* _Exercise prompt_:
Locate the line that contains "First-principles data" in the entries below, then repeat it and every following line through the line that contains "CsRbNa₂Cd₂O₄ [C2], (001)-plane", exactly, and no others.

* _Given records_:

= = =

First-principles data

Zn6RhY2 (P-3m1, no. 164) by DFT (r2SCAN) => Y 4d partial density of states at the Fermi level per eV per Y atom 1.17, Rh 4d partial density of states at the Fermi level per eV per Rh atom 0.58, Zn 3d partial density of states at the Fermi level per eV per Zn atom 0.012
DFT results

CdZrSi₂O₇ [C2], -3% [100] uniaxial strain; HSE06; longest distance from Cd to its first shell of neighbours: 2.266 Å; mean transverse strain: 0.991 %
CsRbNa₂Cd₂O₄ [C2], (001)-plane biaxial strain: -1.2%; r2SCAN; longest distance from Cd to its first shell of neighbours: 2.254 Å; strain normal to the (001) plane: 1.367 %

= = =

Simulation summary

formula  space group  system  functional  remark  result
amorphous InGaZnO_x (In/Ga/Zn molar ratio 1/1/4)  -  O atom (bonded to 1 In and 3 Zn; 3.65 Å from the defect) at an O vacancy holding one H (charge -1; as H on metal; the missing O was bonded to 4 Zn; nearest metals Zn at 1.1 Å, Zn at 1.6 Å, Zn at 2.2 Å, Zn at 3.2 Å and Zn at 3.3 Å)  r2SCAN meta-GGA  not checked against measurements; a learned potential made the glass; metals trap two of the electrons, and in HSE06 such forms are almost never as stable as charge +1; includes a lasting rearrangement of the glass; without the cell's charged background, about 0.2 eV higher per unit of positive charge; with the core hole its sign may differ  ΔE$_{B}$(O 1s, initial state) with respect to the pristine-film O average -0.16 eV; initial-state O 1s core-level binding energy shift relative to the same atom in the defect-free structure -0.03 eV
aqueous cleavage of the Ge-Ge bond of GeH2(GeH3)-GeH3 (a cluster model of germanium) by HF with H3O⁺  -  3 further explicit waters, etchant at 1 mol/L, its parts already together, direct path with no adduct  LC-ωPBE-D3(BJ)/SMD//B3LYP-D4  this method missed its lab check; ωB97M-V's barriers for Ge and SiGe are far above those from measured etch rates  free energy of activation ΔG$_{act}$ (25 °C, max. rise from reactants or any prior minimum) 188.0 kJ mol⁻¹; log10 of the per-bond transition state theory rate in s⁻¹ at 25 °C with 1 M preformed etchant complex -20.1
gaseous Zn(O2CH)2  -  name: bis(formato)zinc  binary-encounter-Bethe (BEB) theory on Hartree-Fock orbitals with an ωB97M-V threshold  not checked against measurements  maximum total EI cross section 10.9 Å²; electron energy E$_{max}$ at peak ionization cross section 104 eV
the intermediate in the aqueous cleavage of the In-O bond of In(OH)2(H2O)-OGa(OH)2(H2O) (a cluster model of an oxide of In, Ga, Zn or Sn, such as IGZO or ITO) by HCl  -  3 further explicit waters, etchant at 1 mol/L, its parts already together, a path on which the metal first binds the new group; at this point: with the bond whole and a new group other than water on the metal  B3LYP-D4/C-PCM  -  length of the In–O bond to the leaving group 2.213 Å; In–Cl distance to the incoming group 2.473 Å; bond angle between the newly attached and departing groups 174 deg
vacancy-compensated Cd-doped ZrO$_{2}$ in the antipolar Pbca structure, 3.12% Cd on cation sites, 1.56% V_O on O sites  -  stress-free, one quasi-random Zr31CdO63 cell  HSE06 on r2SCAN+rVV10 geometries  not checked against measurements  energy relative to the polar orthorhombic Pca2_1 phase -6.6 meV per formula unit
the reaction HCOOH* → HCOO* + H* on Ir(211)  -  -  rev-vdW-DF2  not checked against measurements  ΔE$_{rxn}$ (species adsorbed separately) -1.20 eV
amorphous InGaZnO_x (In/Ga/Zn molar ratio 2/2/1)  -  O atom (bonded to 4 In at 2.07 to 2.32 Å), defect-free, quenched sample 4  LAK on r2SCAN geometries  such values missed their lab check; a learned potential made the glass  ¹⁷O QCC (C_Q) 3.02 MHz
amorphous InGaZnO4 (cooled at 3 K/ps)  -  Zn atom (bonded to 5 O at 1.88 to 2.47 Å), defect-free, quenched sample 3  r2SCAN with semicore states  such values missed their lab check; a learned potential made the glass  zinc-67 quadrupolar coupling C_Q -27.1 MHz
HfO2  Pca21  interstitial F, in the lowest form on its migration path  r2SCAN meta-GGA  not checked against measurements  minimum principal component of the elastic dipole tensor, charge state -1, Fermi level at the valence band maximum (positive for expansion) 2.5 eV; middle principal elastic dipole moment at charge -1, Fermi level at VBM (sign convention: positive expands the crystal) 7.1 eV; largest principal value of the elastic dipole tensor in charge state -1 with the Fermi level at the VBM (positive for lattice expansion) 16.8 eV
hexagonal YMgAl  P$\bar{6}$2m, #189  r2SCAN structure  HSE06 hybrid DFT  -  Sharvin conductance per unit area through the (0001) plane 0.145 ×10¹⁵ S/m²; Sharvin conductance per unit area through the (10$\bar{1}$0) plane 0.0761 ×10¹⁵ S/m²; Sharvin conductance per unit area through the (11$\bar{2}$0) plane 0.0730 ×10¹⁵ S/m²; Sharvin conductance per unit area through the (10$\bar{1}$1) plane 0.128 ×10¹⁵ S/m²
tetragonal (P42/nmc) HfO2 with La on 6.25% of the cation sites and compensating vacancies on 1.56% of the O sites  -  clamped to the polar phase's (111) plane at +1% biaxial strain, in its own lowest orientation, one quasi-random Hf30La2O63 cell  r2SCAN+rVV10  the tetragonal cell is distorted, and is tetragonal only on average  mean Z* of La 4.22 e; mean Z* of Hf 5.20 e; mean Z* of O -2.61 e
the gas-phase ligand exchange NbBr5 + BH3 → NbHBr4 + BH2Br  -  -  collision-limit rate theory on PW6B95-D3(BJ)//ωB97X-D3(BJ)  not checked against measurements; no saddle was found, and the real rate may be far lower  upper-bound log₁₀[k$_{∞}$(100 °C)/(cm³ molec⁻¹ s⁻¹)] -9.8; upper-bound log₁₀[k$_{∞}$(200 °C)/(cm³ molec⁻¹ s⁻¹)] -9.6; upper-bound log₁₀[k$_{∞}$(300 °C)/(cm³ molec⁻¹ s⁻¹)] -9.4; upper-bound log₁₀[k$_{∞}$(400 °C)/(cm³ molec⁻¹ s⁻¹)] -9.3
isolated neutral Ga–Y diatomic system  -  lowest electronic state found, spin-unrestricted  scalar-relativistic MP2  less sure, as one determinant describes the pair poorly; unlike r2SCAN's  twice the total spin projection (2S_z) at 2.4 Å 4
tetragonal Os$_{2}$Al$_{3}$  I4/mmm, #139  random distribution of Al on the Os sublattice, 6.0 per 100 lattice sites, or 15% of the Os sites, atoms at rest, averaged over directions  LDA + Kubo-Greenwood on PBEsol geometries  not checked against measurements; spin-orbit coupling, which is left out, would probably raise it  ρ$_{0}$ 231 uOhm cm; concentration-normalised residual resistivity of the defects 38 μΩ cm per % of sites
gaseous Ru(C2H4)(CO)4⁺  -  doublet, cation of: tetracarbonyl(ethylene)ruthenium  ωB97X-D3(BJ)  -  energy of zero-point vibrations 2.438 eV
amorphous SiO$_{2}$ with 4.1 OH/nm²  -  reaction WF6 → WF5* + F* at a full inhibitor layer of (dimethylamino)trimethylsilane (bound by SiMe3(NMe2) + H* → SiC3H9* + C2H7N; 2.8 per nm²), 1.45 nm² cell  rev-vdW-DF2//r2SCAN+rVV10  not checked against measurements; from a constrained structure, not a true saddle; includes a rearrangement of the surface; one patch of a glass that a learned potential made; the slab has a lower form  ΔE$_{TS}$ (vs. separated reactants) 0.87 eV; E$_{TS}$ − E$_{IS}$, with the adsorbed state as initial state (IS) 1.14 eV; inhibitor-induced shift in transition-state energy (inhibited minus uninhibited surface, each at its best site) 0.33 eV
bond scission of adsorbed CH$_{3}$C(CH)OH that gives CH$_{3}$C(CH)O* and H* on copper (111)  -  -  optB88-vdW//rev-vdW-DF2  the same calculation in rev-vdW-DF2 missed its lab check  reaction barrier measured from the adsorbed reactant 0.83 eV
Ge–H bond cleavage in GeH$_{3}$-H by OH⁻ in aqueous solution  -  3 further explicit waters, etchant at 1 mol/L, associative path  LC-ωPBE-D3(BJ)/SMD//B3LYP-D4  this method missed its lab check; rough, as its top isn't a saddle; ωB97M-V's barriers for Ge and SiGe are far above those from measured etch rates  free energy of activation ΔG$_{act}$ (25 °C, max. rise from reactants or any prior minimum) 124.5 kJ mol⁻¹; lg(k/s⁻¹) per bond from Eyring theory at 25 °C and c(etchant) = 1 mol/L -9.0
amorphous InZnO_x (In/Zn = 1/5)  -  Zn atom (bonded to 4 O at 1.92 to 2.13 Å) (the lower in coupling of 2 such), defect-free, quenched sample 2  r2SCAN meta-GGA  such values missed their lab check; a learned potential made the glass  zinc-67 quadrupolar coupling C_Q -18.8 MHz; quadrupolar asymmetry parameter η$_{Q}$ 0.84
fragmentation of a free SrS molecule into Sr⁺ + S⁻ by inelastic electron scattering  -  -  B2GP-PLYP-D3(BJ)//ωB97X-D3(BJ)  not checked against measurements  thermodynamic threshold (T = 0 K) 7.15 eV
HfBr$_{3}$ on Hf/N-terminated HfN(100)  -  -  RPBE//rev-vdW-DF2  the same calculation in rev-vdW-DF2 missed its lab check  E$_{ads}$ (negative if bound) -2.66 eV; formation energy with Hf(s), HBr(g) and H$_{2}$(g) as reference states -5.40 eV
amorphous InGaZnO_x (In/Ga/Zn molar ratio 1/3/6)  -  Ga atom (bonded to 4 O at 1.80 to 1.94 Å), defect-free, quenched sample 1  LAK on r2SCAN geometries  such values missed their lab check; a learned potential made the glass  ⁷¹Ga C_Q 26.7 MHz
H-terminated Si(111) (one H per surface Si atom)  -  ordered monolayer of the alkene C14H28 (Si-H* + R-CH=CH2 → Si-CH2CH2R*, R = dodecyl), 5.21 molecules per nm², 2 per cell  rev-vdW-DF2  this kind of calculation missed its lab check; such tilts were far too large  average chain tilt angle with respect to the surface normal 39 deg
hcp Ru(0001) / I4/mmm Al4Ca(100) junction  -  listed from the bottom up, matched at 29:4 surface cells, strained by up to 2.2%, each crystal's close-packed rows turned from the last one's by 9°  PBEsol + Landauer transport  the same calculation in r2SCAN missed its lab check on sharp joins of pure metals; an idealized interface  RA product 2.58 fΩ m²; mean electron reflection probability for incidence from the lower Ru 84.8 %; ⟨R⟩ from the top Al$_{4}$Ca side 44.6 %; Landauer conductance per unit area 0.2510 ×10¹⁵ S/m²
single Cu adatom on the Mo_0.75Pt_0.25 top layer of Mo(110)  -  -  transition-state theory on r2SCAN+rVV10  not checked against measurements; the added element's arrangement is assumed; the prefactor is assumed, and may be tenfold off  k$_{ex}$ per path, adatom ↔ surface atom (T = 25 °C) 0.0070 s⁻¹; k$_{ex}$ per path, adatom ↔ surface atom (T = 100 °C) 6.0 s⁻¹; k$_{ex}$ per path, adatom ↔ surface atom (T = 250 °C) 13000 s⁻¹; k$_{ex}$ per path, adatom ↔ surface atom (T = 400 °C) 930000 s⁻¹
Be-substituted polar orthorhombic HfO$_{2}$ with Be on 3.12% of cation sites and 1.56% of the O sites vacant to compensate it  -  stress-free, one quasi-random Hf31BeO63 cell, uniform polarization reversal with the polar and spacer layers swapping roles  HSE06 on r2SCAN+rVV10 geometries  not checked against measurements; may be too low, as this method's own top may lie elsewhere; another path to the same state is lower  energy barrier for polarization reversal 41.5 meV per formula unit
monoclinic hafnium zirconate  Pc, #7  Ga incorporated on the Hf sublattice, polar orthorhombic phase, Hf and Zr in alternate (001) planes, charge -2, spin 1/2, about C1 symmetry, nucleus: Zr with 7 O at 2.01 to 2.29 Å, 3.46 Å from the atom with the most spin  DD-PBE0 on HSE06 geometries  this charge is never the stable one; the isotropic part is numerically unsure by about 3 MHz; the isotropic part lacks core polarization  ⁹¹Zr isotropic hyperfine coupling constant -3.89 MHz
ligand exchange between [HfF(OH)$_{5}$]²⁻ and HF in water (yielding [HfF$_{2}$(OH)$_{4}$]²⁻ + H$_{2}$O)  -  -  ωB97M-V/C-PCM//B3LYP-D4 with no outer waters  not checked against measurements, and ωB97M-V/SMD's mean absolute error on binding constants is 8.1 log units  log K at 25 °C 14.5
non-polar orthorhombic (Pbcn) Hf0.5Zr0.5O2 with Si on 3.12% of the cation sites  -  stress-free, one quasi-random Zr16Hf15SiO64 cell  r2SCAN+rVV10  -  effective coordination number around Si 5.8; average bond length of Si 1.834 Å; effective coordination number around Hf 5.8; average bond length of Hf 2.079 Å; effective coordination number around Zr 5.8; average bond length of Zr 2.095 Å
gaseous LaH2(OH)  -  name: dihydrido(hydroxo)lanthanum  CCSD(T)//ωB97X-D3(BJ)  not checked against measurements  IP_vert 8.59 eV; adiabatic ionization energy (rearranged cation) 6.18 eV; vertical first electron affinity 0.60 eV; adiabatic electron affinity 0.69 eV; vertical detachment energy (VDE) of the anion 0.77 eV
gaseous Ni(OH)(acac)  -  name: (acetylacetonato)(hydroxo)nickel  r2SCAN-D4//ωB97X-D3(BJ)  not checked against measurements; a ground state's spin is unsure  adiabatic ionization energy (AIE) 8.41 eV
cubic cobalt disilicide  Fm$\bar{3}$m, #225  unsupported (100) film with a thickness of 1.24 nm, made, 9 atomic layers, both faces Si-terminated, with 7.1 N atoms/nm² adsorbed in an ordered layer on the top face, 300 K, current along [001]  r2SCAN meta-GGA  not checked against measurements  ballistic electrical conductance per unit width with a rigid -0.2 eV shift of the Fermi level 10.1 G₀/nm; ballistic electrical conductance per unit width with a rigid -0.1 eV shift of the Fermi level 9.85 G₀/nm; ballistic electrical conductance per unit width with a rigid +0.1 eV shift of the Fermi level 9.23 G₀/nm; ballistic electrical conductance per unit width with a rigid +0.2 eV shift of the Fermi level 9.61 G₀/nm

= = =

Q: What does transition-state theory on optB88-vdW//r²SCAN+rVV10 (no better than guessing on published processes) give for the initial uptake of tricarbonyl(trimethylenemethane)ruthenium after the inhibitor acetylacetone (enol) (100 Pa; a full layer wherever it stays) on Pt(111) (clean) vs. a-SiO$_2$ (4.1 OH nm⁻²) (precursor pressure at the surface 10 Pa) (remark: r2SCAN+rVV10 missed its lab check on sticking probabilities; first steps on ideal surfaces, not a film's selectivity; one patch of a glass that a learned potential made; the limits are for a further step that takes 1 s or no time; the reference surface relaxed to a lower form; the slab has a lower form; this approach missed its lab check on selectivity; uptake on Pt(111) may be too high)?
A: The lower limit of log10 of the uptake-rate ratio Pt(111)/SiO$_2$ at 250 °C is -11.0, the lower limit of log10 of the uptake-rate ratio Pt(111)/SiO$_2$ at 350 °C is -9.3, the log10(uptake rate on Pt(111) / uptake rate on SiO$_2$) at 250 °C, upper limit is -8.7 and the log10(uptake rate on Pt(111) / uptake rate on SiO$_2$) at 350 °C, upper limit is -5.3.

= = =

* _Response for this exercise_:
First-principles data

Zn6RhY2 (P-3m1, no. 164) by DFT (r2SCAN) => Y 4d partial density of states at the Fermi level per eV per Y atom 1.17, Rh 4d partial density of states at the Fermi level per eV per Rh atom 0.58, Zn 3d partial density of states at the Fermi level per eV per Zn atom 0.012
DFT results

CdZrSi₂O₇ [C2], -3% [100] uniaxial strain; HSE06; longest distance from Cd to its first shell of neighbours: 2.266 Å; mean transverse strain: 0.991 %
CsRbNa₂Cd₂O₄ [C2], (001)-plane biaxial strain: -1.2%; r2SCAN; longest distance from Cd to its first shell of neighbours: 2.254 Å; strain normal to the (001) plane: 1.367 %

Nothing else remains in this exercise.